# WORK REQUIRED
Work through the entries below and show every line in which "Bohr" is found.

# Stored data
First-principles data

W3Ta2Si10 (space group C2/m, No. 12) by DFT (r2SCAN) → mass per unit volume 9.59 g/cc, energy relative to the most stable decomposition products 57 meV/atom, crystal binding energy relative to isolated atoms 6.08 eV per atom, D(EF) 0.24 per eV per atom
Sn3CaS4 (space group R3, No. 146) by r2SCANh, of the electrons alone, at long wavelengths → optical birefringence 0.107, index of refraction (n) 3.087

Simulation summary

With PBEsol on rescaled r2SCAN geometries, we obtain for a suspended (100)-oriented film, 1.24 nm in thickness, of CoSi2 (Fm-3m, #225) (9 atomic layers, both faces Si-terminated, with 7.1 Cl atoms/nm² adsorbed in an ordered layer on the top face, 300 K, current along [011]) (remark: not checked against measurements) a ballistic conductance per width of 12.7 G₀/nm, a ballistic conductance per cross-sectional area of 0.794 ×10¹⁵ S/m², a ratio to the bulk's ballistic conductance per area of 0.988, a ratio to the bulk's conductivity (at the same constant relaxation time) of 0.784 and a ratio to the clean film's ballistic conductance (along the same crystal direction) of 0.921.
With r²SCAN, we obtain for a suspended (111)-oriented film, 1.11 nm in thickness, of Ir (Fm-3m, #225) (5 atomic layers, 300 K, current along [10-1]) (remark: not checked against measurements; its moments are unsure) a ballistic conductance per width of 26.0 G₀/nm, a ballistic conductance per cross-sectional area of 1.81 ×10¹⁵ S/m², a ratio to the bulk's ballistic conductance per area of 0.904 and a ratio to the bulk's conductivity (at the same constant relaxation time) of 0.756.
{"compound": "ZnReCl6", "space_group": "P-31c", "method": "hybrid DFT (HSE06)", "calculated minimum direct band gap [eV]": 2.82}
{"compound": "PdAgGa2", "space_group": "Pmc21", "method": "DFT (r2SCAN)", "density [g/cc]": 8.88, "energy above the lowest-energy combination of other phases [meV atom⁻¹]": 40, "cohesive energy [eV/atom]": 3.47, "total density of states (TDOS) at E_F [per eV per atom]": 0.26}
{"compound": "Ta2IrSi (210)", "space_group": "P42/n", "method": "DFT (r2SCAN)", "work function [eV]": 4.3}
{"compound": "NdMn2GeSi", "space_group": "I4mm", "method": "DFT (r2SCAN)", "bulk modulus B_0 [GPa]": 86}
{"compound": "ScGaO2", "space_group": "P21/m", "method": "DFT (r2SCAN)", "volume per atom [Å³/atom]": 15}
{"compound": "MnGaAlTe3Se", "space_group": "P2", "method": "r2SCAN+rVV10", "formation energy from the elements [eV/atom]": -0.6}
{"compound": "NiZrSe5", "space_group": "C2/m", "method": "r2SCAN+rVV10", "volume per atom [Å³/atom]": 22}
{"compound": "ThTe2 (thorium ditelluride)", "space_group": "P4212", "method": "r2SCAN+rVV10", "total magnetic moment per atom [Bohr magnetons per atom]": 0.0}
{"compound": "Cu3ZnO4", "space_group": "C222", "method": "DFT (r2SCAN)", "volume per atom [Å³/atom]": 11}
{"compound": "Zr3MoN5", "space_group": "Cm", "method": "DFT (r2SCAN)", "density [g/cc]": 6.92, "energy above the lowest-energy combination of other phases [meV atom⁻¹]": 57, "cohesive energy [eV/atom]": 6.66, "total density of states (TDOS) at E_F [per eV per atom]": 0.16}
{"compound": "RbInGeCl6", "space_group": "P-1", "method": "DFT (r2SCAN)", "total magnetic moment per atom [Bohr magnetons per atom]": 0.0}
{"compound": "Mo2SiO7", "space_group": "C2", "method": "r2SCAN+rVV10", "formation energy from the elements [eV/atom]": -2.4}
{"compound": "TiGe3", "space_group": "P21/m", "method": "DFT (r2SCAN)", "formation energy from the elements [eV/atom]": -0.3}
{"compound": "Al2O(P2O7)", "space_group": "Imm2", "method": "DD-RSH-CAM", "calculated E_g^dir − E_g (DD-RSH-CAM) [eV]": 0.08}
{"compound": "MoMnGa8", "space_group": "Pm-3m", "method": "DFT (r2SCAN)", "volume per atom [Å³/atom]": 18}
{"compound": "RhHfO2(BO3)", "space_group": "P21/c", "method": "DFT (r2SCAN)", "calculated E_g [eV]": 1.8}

# EXERCISE RESULT
{"compound": "ThTe2 (thorium ditelluride)", "space_group": "P4212", "method": "r2SCAN+rVV10", "total magnetic moment per atom [Bohr magnetons per atom]": 0.0}
{"compound": "RbInGeCl6", "space_group": "P-1", "method": "DFT (r2SCAN)", "total magnetic moment per atom [Bohr magnetons per atom]": 0.0}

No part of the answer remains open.